## DESCRIPTION OF THE TASK
The expected output is exactly the lines below, starting at the line with "- Sn3As4Ru6Pt6 [P4/nmm, tetragonal]: ML-r2SCAN" and ending at the line with "- Hf6Mg6AuCN6 [Fmmm, orthorhombic]: ML-r2SCAN", both included; no other line belongs in it.
===== DATASET RECORDS =====
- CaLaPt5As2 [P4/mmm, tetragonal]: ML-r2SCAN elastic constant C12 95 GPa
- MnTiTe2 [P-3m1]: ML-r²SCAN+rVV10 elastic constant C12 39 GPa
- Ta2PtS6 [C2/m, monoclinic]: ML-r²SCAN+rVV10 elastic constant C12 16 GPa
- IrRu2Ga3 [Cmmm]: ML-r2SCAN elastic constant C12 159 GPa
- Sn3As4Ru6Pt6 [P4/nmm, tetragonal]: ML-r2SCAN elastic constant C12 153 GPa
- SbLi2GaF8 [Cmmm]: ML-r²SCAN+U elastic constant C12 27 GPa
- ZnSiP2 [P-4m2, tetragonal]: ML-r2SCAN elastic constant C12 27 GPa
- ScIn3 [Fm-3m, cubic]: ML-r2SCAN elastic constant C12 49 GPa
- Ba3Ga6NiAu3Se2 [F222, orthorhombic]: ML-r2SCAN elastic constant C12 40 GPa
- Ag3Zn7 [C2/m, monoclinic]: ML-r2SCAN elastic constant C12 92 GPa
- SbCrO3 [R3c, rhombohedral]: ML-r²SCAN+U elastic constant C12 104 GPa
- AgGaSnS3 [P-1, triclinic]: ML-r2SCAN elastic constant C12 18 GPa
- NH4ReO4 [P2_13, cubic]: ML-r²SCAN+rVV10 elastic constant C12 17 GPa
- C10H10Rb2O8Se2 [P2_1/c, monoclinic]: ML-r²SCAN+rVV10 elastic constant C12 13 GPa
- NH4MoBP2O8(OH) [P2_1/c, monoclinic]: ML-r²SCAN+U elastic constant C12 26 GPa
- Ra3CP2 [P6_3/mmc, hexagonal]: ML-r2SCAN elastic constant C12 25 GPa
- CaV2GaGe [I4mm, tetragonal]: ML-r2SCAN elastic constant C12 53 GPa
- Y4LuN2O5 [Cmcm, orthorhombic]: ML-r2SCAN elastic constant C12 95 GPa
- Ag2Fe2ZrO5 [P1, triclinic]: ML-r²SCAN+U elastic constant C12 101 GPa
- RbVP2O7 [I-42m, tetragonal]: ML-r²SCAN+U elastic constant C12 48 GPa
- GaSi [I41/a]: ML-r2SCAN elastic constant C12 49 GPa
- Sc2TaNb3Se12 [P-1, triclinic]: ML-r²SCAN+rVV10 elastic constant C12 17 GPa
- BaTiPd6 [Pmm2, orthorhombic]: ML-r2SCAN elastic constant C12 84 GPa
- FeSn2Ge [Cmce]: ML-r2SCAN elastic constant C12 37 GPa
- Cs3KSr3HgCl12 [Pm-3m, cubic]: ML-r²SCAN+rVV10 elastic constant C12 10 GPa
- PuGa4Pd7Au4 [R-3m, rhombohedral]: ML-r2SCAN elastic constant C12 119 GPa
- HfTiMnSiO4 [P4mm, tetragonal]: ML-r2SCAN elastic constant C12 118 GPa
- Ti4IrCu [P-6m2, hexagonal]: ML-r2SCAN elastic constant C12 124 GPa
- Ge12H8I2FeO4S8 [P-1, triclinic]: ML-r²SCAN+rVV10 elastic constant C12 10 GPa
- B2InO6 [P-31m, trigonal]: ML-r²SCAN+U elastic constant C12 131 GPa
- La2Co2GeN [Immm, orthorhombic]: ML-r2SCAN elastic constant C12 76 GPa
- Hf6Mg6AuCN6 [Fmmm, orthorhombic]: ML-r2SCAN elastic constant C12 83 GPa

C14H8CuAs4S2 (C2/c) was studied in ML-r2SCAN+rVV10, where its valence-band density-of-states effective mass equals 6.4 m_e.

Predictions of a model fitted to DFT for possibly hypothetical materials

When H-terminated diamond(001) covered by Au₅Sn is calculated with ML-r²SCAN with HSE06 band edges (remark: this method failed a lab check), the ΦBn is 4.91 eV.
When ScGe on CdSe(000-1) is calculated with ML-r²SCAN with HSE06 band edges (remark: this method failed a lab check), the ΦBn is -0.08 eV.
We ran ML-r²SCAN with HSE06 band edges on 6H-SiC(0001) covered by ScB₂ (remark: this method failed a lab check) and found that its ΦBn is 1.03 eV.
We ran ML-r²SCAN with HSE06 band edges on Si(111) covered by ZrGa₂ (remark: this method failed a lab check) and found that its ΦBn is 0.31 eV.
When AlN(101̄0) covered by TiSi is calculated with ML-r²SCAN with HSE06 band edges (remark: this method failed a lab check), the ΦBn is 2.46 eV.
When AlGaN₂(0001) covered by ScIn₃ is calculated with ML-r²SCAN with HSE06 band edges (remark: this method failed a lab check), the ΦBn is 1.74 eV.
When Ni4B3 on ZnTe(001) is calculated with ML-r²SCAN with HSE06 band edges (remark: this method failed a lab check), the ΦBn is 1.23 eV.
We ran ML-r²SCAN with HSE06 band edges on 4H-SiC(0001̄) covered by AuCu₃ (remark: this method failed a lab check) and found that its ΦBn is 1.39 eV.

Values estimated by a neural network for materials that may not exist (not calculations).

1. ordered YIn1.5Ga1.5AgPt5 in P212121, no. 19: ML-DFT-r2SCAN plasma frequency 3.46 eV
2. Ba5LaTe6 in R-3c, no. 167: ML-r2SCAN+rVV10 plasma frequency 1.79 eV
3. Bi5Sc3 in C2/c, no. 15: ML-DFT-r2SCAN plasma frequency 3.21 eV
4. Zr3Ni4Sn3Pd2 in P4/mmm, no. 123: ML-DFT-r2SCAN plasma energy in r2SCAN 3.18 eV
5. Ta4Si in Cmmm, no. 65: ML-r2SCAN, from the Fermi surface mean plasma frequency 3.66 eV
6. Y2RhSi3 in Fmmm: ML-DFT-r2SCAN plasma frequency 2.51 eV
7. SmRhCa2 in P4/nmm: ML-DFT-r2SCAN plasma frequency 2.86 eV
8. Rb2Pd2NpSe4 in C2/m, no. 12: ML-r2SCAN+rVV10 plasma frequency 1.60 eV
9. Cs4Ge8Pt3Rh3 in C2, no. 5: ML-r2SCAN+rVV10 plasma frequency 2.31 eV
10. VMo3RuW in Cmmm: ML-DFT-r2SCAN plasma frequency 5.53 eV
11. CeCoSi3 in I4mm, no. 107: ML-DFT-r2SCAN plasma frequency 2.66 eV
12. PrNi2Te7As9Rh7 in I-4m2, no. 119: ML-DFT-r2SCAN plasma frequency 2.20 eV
=====
## FINAL ANSWER
- Sn3As4Ru6Pt6 [P4/nmm, tetragonal]: ML-r2SCAN elastic constant C12 153 GPa
- SbLi2GaF8 [Cmmm]: ML-r²SCAN+U elastic constant C12 27 GPa
- ZnSiP2 [P-4m2, tetragonal]: ML-r2SCAN elastic constant C12 27 GPa
- ScIn3 [Fm-3m, cubic]: ML-r2SCAN elastic constant C12 49 GPa
- Ba3Ga6NiAu3Se2 [F222, orthorhombic]: ML-r2SCAN elastic constant C12 40 GPa
- Ag3Zn7 [C2/m, monoclinic]: ML-r2SCAN elastic constant C12 92 GPa
- SbCrO3 [R3c, rhombohedral]: ML-r²SCAN+U elastic constant C12 104 GPa
- AgGaSnS3 [P-1, triclinic]: ML-r2SCAN elastic constant C12 18 GPa
- NH4ReO4 [P2_13, cubic]: ML-r²SCAN+rVV10 elastic constant C12 17 GPa
- C10H10Rb2O8Se2 [P2_1/c, monoclinic]: ML-r²SCAN+rVV10 elastic constant C12 13 GPa
- NH4MoBP2O8(OH) [P2_1/c, monoclinic]: ML-r²SCAN+U elastic constant C12 26 GPa
- Ra3CP2 [P6_3/mmc, hexagonal]: ML-r2SCAN elastic constant C12 25 GPa
- CaV2GaGe [I4mm, tetragonal]: ML-r2SCAN elastic constant C12 53 GPa
- Y4LuN2O5 [Cmcm, orthorhombic]: ML-r2SCAN elastic constant C12 95 GPa
- Ag2Fe2ZrO5 [P1, triclinic]: ML-r²SCAN+U elastic constant C12 101 GPa
- RbVP2O7 [I-42m, tetragonal]: ML-r²SCAN+U elastic constant C12 48 GPa
- GaSi [I41/a]: ML-r2SCAN elastic constant C12 49 GPa
- Sc2TaNb3Se12 [P-1, triclinic]: ML-r²SCAN+rVV10 elastic constant C12 17 GPa
- BaTiPd6 [Pmm2, orthorhombic]: ML-r2SCAN elastic constant C12 84 GPa
- FeSn2Ge [Cmce]: ML-r2SCAN elastic constant C12 37 GPa
- Cs3KSr3HgCl12 [Pm-3m, cubic]: ML-r²SCAN+rVV10 elastic constant C12 10 GPa
- PuGa4Pd7Au4 [R-3m, rhombohedral]: ML-r2SCAN elastic constant C12 119 GPa
- HfTiMnSiO4 [P4mm, tetragonal]: ML-r2SCAN elastic constant C12 118 GPa
- Ti4IrCu [P-6m2, hexagonal]: ML-r2SCAN elastic constant C12 124 GPa
- Ge12H8I2FeO4S8 [P-1, triclinic]: ML-r²SCAN+rVV10 elastic constant C12 10 GPa
- B2InO6 [P-31m, trigonal]: ML-r²SCAN+U elastic constant C12 131 GPa
- La2Co2GeN [Immm, orthorhombic]: ML-r2SCAN elastic constant C12 76 GPa
- Hf6Mg6AuCN6 [Fmmm, orthorhombic]: ML-r2SCAN elastic constant C12 83 GPa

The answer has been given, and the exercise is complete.